**REQUIRED WORK**
Take the lines below between the one holding "ML-r2SCAN+rVV10 with HSE06 band edges predicts that I4/mmm" and the one holding "ML-r2SCAN+rVV10 predicts that non-crystalline Si29Te71", inclusive, and copy them exactly. Add nothing.

**DATA FOR THIS TASK**
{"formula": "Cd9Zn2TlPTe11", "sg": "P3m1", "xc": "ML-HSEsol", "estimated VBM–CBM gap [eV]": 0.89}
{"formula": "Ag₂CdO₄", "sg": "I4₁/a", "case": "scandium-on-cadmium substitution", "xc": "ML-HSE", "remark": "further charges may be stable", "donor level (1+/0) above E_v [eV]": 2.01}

--

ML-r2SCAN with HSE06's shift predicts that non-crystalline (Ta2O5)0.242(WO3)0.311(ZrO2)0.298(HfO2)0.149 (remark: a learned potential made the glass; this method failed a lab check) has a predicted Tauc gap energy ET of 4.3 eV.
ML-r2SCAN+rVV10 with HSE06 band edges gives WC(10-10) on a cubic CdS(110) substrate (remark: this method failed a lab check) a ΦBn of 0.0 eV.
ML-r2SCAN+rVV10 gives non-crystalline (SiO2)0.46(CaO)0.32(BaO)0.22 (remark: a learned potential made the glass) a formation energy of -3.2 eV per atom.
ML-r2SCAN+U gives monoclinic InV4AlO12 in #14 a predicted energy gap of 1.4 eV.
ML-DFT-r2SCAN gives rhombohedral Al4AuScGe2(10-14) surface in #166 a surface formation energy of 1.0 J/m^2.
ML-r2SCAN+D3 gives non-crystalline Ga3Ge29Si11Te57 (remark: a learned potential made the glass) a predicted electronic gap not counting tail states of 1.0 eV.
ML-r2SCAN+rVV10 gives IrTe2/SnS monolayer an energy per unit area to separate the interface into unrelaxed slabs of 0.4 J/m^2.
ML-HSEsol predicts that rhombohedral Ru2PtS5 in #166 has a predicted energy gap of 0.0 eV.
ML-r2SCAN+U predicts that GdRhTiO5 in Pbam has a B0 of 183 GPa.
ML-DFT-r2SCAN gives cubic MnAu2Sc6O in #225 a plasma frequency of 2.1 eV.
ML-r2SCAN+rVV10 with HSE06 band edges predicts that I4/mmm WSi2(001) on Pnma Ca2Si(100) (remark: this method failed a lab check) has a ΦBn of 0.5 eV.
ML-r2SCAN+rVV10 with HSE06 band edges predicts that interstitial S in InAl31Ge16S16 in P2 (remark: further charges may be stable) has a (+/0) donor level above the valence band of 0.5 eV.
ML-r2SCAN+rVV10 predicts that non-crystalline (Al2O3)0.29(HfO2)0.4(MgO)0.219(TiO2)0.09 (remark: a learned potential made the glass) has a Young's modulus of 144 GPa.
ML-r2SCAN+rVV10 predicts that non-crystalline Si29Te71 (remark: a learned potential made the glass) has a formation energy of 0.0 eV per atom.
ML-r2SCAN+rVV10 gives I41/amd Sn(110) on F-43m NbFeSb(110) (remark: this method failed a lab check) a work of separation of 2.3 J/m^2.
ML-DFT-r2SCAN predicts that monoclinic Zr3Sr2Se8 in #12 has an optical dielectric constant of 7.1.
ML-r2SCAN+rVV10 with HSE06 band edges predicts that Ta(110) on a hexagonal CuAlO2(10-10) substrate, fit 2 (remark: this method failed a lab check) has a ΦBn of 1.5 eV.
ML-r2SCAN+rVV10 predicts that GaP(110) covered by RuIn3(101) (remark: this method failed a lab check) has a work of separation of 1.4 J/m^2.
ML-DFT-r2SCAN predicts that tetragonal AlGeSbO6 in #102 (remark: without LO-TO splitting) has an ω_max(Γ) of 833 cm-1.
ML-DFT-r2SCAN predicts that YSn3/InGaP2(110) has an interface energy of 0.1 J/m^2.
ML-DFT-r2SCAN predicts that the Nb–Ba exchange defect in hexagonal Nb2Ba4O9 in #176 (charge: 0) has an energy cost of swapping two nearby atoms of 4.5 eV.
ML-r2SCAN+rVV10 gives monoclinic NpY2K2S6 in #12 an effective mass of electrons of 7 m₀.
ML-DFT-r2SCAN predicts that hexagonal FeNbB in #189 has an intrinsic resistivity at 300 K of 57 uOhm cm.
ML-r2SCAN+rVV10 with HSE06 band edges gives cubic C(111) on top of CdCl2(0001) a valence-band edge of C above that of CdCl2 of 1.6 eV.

**RESULT**
ML-r2SCAN+rVV10 with HSE06 band edges predicts that I4/mmm WSi2(001) on Pnma Ca2Si(100) (remark: this method failed a lab check) has a ΦBn of 0.5 eV.
ML-r2SCAN+rVV10 with HSE06 band edges predicts that interstitial S in InAl31Ge16S16 in P2 (remark: further charges may be stable) has a (+/0) donor level above the valence band of 0.5 eV.
ML-r2SCAN+rVV10 predicts that non-crystalline (Al2O3)0.29(HfO2)0.4(MgO)0.219(TiO2)0.09 (remark: a learned potential made the glass) has a Young's modulus of 144 GPa.
ML-r2SCAN+rVV10 predicts that non-crystalline Si29Te71 (remark: a learned potential made the glass) has a formation energy of 0.0 eV per atom.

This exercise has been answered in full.